**INSTRUCTIONS FOR THE TASK:** Your task is to output the data exactly as it stands.

**DATA FOR ANALYSIS:**

{"formula": "amorphous Ge0.21Te0.54Se0.25", "xc": "ML-r²SCAN+rVV10", "remark": "a learned potential made the glass", "modulus of elasticity [GPa]": 17.8}
{"formula": "β-Al1.25In0.25Ga0.5O3/β-(InxGa1−x)2O3 (x = 0.125) heterojunction, pseudomorphic on β-Al0.75Ga1.25O3(001)", "xc": "an ML model of a dielectric-dependent hybrid+SOC", "remark": "this method failed a lab check", "VBO (first layer − the second layer) [eV]": -0.24}
{"formula": "InxGa1−xAs (x = 0.5625)/In0.1875Al0.4375Ga0.375Sb heterojunction, pseudomorphic on GaSb(001)", "xc": "ML-HSE06+SOC", "remark": "this method failed a lab check", "VBO (first layer − the second layer) [eV]": -0.32}
{"formula": "Zr5TaSb3", "sg": "Immm", "xc": "ML-r²SCAN", "predicted VBM–CBM gap [eV]": 0.00}
{"formula": "phosphoric anhydride", "sg": "Pnma", "case": "O-site N (N_O)", "xc": "ML-r²SCAN+rVV10 with HSE06 band edges", "remark": "further charges may be stable", "transition level ε(0/-1) measured from the VBM [eV]": 2.26}
{"formula": "strontium titanate/LaGaxSc1−xO3 (x = 0.25) heterojunction, pseudomorphic on SrTiO3(001)", "xc": "an ML model of a dielectric-dependent hybrid+SOC", "remark": "this method failed a lab check", "VBO (first layer − the second layer) [eV]": 0.25}
{"formula": "NaHgZn2InTe5", "sg": "P212121", "xc": "ML-r²SCAN+rVV10", "enthalpy of formation [eV per atom]": -0.52}
{"formula": "SrxPb1−xTiO3 (x = 0.5)/sodium antimonate heterojunction, pseudomorphic on LaIn0.5Lu0.5O3(001)", "xc": "an ML model of a dielectric-dependent hybrid+SOC", "remark": "this method failed a lab check", "CBO (second layer − the first layer) [eV]": -1.51}
{"formula": "GaAs1−xSbx (x = 0.4375)/GaAs1−xPx (x = 0.5) heterojunction, pseudomorphic on Al0.125Ga0.875As(110)", "xc": "ML-HSE06+SOC", "remark": "this method failed a lab check", "CBO (second layer − the first layer) [eV]": 0.15}
{"formula": "B3AlN4", "sg": "Cm", "xc": "ML-r²SCAN", "ε_s": 8.2}
{"formula": "amorphous Al0.41Si0.3Ta0.26Y0.03O1.91", "xc": "an ML model of a learned potential", "mass density ρ_m [g/cc]": 4.01}
{"formula": "Ba4Nb2TeO12", "sg": "R3m", "case": "Ti on Nb's site", "xc": "ML-HSE", "remark": "further charges may be stable", "transition level ε(0/-1) measured from the VBM [eV]": 0.75}
{"formula": "BaRhZr4", "sg": "Pmma", "case": "vacancy-mediated Ba self-diffusion, path: the easiest", "xc": "ML-r²SCAN on a learned potential's paths", "migration barrier [eV]": 0.55}
{"formula": "PrCd (100)/pentamolybdenum trisilicide (110) stack", "xc": "ML-r²SCAN+rVV10", "remark": "this method failed a lab check", "work of separation W_sep [J/m²]": 3.03}
{"formula": "copper diselenide (101)/CuAu (001) stack, fit 2", "xc": "ML-r²SCAN+rVV10", "remark": "this method failed a lab check", "work of separation W_sep [J/m²]": 2.40}
{"formula": "Pm-3m LaSn3(111) on Pnma PrScO3(100)", "xc": "ML-r²SCAN+rVV10 with HSE06 band edges", "remark": "this method failed a lab check; 4f levels left out", "E_c − E_F at the interface [eV]": 2.10}
{"formula": "amorphous Ge0.38Te0.44S0.18", "xc": "ML-r²SCAN+rVV10", "remark": "a learned potential made the glass", "modulus of elasticity [GPa]": 23.6}
{"formula": "Ca5Si3/germanium (100)", "xc": "ML-r²SCAN with HSE06 band edges", "remark": "this method failed a lab check", "E_c − E_F at the interface [eV]": 0.45}
{"formula": "film of magnesium (0001) on calcium fluoride (110)", "xc": "ML-r²SCAN+rVV10 with HSE06 band edges", "remark": "this method failed a lab check", "E_c − E_F at the interface [eV]": 2.40}
{"formula": "amorphous SiZnAlOxNy (Si:Zn:Al = 52:32:16, O:N = 58:42)", "xc": "ML-r²SCAN", "remark": "a learned potential made the glass", "static k value": 8.8}
{"formula": "amorphous Ta0.76W0.24O2.62", "xc": "ML-r²SCAN+rVV10", "remark": "a learned potential made the glass", "formation energy per atom [eV per atom]": -2.81}
{"formula": "amorphous Sc81Se19 oxide", "xc": "ML-HSE", "remark": "a learned potential made the glass", "predicted gap with tail states [eV]": 4.59}
{"formula": "amorphous Ge0.3As0.16Te0.35Se0.19", "xc": "an ML model of a learned potential", "mass density ρ_m [g/cc]": 4.91}
{"formula": "epsilon-gallium monoselenide", "case": "Se-site O (O_Se), in the growth that favours it most", "xc": "ML-r²SCAN+rVV10 with HSE06 band edges", "remark": "further charges may be stable", "formation energy (E_F = E_g/2) [eV]": 0.90}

**SOLUTION:**
{"formula": "amorphous Ge0.21Te0.54Se0.25", "xc": "ML-r²SCAN+rVV10", "remark": "a learned potential made the glass", "modulus of elasticity [GPa]": 17.8}
{"formula": "β-Al1.25In0.25Ga0.5O3/β-(InxGa1−x)2O3 (x = 0.125) heterojunction, pseudomorphic on β-Al0.75Ga1.25O3(001)", "xc": "an ML model of a dielectric-dependent hybrid+SOC", "remark": "this method failed a lab check", "VBO (first layer − the second layer) [eV]": -0.24}
{"formula": "InxGa1−xAs (x = 0.5625)/In0.1875Al0.4375Ga0.375Sb heterojunction, pseudomorphic on GaSb(001)", "xc": "ML-HSE06+SOC", "remark": "this method failed a lab check", "VBO (first layer − the second layer) [eV]": -0.32}
{"formula": "Zr5TaSb3", "sg": "Immm", "xc": "ML-r²SCAN", "predicted VBM–CBM gap [eV]": 0.00}
{"formula": "phosphoric anhydride", "sg": "Pnma", "case": "O-site N (N_O)", "xc": "ML-r²SCAN+rVV10 with HSE06 band edges", "remark": "further charges may be stable", "transition level ε(0/-1) measured from the VBM [eV]": 2.26}
{"formula": "strontium titanate/LaGaxSc1−xO3 (x = 0.25) heterojunction, pseudomorphic on SrTiO3(001)", "xc": "an ML model of a dielectric-dependent hybrid+SOC", "remark": "this method failed a lab check", "VBO (first layer − the second layer) [eV]": 0.25}
{"formula": "NaHgZn2InTe5", "sg": "P212121", "xc": "ML-r²SCAN+rVV10", "enthalpy of formation [eV per atom]": -0.52}
{"formula": "SrxPb1−xTiO3 (x = 0.5)/sodium antimonate heterojunction, pseudomorphic on LaIn0.5Lu0.5O3(001)", "xc": "an ML model of a dielectric-dependent hybrid+SOC", "remark": "this method failed a lab check", "CBO (second layer − the first layer) [eV]": -1.51}
{"formula": "GaAs1−xSbx (x = 0.4375)/GaAs1−xPx (x = 0.5) heterojunction, pseudomorphic on Al0.125Ga0.875As(110)", "xc": "ML-HSE06+SOC", "remark": "this method failed a lab check", "CBO (second layer − the first layer) [eV]": 0.15}
{"formula": "B3AlN4", "sg": "Cm", "xc": "ML-r²SCAN", "ε_s": 8.2}
{"formula": "amorphous Al0.41Si0.3Ta0.26Y0.03O1.91", "xc": "an ML model of a learned potential", "mass density ρ_m [g/cc]": 4.01}
{"formula": "Ba4Nb2TeO12", "sg": "R3m", "case": "Ti on Nb's site", "xc": "ML-HSE", "remark": "further charges may be stable", "transition level ε(0/-1) measured from the VBM [eV]": 0.75}
{"formula": "BaRhZr4", "sg": "Pmma", "case": "vacancy-mediated Ba self-diffusion, path: the easiest", "xc": "ML-r²SCAN on a learned potential's paths", "migration barrier [eV]": 0.55}
{"formula": "PrCd (100)/pentamolybdenum trisilicide (110) stack", "xc": "ML-r²SCAN+rVV10", "remark": "this method failed a lab check", "work of separation W_sep [J/m²]": 3.03}
{"formula": "copper diselenide (101)/CuAu (001) stack, fit 2", "xc": "ML-r²SCAN+rVV10", "remark": "this method failed a lab check", "work of separation W_sep [J/m²]": 2.40}
{"formula": "Pm-3m LaSn3(111) on Pnma PrScO3(100)", "xc": "ML-r²SCAN+rVV10 with HSE06 band edges", "remark": "this method failed a lab check; 4f levels left out", "E_c − E_F at the interface [eV]": 2.10}
{"formula": "amorphous Ge0.38Te0.44S0.18", "xc": "ML-r²SCAN+rVV10", "remark": "a learned potential made the glass", "modulus of elasticity [GPa]": 23.6}
{"formula": "Ca5Si3/germanium (100)", "xc": "ML-r²SCAN with HSE06 band edges", "remark": "this method failed a lab check", "E_c − E_F at the interface [eV]": 0.45}
{"formula": "film of magnesium (0001) on calcium fluoride (110)", "xc": "ML-r²SCAN+rVV10 with HSE06 band edges", "remark": "this method failed a lab check", "E_c − E_F at the interface [eV]": 2.40}
{"formula": "amorphous SiZnAlOxNy (Si:Zn:Al = 52:32:16, O:N = 58:42)", "xc": "ML-r²SCAN", "remark": "a learned potential made the glass", "static k value": 8.8}
{"formula": "amorphous Ta0.76W0.24O2.62", "xc": "ML-r²SCAN+rVV10", "remark": "a learned potential made the glass", "formation energy per atom [eV per atom]": -2.81}
{"formula": "amorphous Sc81Se19 oxide", "xc": "ML-HSE", "remark": "a learned potential made the glass", "predicted gap with tail states [eV]": 4.59}
{"formula": "amorphous Ge0.3As0.16Te0.35Se0.19", "xc": "an ML model of a learned potential", "mass density ρ_m [g/cc]": 4.91}
{"formula": "epsilon-gallium monoselenide", "case": "Se-site O (O_Se), in the growth that favours it most", "xc": "ML-r²SCAN+rVV10 with HSE06 band edges", "remark": "further charges may be stable", "formation energy (E_F = E_g/2) [eV]": 0.90}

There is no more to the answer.